### [Assignment]
Retrieve each line that contains the word "heterostructure" from the entries below.

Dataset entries

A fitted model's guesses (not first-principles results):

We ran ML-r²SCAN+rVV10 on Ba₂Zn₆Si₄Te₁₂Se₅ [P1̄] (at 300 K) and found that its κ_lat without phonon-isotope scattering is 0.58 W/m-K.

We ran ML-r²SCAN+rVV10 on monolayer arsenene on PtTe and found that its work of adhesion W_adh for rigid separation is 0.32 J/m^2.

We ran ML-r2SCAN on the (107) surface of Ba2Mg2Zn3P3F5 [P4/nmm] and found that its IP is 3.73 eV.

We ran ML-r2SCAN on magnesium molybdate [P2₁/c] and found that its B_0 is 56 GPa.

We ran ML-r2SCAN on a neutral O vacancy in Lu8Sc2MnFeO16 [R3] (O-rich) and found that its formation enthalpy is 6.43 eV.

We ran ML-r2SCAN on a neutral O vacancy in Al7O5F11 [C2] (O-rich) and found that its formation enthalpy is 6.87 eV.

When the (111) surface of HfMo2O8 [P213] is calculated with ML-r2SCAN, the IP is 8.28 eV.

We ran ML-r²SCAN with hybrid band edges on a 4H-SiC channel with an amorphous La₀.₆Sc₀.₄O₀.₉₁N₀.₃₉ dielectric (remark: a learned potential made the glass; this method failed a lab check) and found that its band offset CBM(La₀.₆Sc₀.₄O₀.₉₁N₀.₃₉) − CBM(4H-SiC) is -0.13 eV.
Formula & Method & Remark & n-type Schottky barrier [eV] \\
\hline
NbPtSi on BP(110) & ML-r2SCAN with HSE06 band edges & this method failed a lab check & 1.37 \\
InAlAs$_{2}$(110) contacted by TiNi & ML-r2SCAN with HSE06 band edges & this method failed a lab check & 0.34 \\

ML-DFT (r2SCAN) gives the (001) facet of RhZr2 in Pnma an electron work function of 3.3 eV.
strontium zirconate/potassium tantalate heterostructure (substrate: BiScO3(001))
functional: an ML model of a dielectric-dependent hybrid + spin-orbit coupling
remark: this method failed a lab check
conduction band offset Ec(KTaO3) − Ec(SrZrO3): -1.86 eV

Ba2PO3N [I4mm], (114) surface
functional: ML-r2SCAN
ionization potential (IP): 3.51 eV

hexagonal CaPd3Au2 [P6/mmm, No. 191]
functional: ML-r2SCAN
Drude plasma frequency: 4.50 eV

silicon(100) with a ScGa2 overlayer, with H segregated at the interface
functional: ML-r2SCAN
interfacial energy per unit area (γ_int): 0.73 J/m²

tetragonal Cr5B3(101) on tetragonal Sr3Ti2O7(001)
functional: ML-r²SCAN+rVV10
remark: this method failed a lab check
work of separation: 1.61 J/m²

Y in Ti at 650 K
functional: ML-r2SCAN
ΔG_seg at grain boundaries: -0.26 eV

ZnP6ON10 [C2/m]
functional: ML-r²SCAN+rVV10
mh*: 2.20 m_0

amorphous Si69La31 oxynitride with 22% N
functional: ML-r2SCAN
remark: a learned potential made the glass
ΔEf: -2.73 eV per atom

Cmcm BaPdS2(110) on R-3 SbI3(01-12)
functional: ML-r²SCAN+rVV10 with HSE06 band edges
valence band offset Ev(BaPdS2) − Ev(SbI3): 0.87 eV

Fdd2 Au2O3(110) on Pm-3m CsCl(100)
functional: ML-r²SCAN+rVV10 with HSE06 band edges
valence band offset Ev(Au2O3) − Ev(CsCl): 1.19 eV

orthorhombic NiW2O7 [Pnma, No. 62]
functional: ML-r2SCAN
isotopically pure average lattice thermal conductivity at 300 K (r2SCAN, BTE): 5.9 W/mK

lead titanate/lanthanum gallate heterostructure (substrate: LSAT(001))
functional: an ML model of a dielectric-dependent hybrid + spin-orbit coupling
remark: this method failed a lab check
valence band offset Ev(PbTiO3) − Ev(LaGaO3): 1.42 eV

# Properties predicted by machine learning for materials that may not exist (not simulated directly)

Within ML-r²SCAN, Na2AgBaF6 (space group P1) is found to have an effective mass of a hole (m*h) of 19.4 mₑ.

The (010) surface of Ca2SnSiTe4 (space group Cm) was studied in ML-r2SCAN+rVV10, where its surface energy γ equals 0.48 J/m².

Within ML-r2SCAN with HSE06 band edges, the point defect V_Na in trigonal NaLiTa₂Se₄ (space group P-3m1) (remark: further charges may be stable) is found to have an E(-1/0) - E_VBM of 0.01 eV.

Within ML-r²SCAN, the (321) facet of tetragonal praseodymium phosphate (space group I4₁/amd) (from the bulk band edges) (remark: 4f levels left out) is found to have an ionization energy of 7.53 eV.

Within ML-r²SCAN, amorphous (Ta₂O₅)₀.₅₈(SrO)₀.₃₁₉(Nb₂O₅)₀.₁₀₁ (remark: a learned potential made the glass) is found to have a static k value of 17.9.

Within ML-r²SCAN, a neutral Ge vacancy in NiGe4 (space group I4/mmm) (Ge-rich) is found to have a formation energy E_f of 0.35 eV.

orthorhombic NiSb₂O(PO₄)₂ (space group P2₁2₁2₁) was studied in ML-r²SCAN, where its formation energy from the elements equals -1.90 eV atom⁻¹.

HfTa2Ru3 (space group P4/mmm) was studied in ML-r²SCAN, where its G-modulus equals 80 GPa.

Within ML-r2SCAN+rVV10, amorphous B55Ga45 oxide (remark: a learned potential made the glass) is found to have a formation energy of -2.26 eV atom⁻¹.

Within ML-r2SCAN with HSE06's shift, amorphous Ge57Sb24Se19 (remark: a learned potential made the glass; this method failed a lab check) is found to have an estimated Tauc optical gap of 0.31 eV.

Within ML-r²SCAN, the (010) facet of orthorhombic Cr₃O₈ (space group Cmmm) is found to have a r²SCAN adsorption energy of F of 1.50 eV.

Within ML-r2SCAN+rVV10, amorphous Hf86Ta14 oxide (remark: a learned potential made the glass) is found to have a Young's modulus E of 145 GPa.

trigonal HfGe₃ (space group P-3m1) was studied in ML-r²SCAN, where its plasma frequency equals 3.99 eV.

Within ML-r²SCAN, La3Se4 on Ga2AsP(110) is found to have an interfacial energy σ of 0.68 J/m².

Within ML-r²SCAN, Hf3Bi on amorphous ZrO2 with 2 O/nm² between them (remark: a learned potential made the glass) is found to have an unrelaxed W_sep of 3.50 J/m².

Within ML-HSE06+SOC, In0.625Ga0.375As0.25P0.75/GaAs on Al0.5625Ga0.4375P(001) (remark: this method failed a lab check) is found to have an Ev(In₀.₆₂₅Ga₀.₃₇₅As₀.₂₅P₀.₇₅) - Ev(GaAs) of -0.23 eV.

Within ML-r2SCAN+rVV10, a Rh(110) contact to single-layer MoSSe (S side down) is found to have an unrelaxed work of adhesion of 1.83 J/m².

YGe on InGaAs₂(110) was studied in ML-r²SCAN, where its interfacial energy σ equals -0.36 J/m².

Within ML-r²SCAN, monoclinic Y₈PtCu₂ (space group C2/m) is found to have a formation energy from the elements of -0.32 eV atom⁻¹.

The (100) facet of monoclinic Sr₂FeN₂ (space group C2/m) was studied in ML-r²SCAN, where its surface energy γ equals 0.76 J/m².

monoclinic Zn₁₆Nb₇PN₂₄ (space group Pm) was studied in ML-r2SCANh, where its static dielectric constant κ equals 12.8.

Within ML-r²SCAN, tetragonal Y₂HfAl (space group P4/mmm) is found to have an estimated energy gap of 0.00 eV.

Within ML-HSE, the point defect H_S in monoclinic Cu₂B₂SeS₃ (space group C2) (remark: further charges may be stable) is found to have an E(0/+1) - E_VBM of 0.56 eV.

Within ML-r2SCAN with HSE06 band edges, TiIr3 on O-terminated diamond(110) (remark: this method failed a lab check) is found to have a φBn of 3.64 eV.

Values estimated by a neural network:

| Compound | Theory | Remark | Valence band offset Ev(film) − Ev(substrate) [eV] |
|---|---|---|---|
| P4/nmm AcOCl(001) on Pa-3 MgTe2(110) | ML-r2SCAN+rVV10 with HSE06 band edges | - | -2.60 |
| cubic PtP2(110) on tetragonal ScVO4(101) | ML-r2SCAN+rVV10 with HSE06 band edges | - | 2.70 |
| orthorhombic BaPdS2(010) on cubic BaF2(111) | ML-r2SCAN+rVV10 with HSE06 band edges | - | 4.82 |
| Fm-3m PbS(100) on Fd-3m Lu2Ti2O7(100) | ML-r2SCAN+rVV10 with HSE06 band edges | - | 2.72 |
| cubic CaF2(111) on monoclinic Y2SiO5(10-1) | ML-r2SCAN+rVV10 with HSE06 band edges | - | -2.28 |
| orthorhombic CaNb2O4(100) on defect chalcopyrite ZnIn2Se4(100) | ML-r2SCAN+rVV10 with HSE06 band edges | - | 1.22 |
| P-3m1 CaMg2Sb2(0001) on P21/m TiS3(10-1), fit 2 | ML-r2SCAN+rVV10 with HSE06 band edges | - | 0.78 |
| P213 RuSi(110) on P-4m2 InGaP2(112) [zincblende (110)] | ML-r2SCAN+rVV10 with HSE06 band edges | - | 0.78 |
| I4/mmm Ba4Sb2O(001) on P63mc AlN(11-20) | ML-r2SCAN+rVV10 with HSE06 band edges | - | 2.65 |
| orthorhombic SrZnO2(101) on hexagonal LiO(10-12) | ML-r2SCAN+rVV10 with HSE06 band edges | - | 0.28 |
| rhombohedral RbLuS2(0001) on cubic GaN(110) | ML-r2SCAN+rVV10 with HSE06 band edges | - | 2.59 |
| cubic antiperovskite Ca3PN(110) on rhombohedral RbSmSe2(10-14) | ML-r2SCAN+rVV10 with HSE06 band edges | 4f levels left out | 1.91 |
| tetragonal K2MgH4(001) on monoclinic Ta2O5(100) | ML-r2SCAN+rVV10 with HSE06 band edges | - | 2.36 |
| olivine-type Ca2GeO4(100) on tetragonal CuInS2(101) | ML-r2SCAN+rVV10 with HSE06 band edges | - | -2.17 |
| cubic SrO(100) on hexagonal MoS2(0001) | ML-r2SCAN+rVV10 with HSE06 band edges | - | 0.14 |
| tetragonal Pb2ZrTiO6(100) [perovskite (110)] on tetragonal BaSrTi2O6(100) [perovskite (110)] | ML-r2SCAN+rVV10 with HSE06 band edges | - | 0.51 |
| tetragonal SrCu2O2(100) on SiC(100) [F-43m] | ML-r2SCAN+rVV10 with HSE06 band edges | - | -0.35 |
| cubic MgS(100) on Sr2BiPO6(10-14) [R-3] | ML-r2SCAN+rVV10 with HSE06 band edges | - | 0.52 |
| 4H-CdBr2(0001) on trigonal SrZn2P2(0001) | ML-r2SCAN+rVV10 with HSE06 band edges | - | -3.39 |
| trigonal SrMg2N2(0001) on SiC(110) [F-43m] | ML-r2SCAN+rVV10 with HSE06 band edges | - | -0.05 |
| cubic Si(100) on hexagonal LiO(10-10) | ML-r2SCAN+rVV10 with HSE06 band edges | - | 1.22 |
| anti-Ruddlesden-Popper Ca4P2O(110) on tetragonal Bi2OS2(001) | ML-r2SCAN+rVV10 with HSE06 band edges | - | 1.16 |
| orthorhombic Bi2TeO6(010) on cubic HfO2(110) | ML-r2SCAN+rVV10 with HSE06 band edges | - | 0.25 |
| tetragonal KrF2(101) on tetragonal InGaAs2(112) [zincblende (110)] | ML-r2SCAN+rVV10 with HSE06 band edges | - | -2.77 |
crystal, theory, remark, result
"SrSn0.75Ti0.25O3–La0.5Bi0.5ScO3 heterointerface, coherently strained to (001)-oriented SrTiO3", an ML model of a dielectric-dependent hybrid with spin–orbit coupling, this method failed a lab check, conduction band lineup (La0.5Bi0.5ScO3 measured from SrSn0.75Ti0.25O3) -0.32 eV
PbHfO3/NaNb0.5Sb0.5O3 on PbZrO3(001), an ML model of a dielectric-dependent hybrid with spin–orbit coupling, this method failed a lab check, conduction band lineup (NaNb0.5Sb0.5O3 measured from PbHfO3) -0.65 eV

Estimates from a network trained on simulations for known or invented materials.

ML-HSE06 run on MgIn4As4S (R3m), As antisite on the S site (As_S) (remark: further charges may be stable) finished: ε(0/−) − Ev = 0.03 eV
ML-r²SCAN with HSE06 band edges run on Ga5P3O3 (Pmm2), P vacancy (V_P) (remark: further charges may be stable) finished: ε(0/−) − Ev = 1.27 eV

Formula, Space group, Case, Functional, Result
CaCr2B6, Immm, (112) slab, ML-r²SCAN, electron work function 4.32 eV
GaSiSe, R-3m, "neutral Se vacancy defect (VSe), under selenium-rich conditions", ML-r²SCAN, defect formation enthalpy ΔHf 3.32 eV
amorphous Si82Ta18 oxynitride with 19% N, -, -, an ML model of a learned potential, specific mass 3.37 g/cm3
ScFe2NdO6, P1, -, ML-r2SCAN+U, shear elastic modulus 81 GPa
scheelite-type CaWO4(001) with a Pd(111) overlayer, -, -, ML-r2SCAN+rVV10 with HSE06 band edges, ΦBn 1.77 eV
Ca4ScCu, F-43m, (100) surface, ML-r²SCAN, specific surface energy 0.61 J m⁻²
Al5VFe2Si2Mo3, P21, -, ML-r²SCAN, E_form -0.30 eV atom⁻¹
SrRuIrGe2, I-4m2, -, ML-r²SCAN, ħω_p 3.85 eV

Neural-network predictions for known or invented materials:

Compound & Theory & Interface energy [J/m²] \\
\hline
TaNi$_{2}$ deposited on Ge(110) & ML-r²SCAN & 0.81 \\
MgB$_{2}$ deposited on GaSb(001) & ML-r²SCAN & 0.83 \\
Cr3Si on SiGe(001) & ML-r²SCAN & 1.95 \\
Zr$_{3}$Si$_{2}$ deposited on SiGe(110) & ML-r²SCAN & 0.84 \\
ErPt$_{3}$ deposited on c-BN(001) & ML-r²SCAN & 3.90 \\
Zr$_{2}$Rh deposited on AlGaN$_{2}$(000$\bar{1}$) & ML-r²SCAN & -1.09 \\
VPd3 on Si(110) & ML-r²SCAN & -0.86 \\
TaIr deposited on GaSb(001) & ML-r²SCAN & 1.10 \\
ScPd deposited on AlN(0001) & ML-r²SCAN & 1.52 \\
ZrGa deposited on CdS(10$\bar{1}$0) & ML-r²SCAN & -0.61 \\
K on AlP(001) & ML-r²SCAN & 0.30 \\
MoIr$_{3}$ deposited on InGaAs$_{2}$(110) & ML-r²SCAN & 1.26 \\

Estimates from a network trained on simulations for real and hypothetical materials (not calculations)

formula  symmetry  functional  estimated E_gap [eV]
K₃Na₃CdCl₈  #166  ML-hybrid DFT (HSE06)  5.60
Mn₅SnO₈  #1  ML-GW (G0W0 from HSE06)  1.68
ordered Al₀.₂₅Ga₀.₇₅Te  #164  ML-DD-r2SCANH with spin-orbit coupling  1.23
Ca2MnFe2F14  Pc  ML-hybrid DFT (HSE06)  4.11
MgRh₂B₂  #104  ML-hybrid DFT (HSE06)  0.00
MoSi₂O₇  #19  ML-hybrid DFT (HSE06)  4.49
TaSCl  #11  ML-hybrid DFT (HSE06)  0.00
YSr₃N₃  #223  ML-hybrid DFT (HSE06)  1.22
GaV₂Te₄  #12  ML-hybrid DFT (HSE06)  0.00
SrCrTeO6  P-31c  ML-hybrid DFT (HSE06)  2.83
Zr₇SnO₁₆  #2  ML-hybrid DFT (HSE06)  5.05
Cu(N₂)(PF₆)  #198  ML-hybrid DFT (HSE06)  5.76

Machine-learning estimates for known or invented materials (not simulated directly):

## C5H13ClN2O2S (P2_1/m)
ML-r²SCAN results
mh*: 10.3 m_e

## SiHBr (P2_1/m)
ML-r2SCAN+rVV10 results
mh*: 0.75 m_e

### [Answer space]
strontium zirconate/potassium tantalate heterostructure (substrate: BiScO3(001))
lead titanate/lanthanum gallate heterostructure (substrate: LSAT(001))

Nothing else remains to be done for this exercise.